§ **Your goal**: Set down again exactly the lines of the listing below that fall between the line holding "S -11.679 5.359 -1.352" and the line holding "Ir -10.433 10.754 -0.022", inclusive.

§ **Dataset records**:

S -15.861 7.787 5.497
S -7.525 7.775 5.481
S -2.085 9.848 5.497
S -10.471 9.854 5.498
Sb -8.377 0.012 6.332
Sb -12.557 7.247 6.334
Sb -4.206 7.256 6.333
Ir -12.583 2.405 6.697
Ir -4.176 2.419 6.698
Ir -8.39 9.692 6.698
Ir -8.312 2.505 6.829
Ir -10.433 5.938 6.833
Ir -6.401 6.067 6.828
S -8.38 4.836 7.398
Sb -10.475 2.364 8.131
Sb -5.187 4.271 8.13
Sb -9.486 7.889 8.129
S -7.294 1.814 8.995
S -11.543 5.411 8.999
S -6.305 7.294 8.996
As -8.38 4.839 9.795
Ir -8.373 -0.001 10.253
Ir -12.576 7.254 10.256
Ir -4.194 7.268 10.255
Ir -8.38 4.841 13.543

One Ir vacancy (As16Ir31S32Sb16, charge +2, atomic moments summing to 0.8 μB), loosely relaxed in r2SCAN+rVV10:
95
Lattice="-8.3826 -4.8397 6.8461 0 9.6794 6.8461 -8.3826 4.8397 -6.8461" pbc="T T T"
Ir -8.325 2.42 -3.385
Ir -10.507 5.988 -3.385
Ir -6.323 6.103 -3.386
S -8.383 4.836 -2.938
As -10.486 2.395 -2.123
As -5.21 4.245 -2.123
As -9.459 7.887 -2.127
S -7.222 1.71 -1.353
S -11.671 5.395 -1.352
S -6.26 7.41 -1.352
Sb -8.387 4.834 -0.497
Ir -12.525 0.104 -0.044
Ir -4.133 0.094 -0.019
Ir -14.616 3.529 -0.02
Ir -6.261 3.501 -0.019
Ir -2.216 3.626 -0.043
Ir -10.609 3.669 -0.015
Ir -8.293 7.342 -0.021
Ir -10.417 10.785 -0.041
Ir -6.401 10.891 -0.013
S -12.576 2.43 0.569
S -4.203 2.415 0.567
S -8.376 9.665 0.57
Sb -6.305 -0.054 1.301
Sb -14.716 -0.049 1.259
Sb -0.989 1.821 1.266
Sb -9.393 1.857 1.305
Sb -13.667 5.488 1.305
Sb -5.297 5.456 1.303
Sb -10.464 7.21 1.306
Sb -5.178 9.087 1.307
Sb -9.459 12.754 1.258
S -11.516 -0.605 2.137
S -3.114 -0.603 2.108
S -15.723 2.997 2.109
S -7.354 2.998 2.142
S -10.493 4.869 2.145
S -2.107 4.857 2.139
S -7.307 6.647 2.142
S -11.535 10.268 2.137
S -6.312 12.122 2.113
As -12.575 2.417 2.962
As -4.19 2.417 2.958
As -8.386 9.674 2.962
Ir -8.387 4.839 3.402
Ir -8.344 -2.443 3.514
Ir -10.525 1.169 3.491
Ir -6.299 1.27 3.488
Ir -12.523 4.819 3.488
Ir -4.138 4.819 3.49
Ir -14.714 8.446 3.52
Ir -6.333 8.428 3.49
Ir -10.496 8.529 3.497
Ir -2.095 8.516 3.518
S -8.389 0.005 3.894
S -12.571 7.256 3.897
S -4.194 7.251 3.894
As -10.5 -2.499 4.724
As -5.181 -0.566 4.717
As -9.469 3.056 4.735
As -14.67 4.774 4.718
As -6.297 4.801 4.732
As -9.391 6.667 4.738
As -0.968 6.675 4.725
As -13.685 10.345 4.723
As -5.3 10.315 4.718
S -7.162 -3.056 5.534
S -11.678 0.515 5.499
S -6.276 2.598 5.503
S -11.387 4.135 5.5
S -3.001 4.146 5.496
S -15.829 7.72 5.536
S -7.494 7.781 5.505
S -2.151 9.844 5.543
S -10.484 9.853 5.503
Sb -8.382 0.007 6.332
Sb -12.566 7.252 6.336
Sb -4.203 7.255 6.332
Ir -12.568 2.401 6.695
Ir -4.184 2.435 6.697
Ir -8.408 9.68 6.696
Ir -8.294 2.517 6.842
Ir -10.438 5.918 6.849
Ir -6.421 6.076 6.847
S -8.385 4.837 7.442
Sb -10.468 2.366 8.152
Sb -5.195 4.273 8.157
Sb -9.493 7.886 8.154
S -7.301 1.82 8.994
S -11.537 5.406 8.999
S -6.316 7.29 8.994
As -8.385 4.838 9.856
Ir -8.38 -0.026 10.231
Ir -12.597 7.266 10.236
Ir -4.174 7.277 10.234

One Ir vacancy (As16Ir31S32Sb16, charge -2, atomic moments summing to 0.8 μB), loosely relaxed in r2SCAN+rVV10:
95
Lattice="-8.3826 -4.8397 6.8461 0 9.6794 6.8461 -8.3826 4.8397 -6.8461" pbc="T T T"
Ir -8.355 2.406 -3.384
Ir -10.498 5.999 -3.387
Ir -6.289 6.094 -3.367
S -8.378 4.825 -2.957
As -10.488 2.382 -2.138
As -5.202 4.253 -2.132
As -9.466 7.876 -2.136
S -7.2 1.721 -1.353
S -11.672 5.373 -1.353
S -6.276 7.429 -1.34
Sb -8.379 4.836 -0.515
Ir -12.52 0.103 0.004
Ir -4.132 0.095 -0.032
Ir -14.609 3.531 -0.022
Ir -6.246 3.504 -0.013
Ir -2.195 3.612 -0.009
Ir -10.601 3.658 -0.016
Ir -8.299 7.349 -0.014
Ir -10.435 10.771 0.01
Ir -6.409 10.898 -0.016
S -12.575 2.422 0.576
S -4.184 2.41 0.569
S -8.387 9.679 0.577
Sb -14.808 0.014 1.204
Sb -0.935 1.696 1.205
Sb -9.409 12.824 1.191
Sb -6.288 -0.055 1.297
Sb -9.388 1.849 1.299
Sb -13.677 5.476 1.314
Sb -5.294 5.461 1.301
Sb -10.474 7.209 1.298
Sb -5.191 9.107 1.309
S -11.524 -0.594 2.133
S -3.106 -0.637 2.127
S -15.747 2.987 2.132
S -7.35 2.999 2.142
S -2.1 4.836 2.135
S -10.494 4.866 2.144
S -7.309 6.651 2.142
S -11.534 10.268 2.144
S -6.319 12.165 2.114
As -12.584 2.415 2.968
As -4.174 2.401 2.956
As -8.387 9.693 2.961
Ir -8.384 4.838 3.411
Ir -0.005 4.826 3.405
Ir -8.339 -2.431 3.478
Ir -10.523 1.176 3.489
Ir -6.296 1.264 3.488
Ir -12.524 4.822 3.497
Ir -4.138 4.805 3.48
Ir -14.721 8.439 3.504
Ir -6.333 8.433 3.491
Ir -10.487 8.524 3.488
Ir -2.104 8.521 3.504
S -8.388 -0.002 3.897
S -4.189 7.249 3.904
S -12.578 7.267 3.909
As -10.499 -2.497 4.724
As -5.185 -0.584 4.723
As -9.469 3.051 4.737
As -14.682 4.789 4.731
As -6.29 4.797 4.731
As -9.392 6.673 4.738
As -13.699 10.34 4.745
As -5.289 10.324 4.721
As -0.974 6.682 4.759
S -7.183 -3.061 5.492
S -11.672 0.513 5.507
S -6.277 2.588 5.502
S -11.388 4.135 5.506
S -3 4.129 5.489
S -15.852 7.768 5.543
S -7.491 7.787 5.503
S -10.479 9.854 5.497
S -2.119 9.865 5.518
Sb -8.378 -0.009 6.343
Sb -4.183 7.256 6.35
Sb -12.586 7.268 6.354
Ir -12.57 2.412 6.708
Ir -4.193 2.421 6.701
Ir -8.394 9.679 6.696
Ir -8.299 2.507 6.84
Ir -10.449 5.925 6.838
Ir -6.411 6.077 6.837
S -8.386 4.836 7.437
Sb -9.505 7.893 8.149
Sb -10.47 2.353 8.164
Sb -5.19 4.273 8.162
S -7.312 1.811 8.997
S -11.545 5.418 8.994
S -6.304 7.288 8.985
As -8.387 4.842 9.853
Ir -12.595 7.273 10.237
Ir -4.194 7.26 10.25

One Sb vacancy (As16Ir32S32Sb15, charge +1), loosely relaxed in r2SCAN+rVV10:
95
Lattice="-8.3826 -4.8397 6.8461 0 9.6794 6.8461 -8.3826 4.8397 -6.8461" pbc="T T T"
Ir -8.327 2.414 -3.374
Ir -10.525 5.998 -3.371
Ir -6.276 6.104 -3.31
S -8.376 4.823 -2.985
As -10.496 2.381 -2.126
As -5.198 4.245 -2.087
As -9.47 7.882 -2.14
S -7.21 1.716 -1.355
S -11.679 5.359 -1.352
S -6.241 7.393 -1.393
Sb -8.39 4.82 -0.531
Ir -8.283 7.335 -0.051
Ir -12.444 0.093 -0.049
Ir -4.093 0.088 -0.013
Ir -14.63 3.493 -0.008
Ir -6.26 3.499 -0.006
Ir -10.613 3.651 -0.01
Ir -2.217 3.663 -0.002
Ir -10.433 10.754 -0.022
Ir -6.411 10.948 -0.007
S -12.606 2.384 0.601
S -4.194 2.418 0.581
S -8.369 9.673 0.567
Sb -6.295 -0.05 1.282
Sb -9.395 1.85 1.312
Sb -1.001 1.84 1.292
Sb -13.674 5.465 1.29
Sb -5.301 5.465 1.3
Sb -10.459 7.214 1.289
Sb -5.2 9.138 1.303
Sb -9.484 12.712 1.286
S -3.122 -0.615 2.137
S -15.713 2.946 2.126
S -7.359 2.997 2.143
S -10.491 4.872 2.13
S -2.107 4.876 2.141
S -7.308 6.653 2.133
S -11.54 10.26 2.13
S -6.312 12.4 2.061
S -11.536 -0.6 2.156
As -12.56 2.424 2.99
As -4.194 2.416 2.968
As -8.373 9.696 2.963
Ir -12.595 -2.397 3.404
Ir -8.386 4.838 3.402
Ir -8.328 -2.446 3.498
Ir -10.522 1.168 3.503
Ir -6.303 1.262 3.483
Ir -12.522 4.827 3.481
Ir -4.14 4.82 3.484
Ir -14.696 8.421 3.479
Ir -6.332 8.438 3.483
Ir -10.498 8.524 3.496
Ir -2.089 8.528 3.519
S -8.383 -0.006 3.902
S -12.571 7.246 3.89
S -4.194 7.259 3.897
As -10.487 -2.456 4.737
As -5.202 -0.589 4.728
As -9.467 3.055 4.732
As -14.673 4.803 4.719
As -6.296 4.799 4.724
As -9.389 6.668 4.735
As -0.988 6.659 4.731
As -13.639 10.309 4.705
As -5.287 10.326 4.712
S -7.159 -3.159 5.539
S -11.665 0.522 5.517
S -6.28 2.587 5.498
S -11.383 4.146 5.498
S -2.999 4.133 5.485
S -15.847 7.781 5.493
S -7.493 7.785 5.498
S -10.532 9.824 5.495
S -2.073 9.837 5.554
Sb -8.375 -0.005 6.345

§ **Answer to the exercise**:
S -11.679 5.359 -1.352
S -6.241 7.393 -1.393
Sb -8.39 4.82 -0.531
Ir -8.283 7.335 -0.051
Ir -12.444 0.093 -0.049
Ir -4.093 0.088 -0.013
Ir -14.63 3.493 -0.008
Ir -6.26 3.499 -0.006
Ir -10.613 3.651 -0.01
Ir -2.217 3.663 -0.002
Ir -10.433 10.754 -0.022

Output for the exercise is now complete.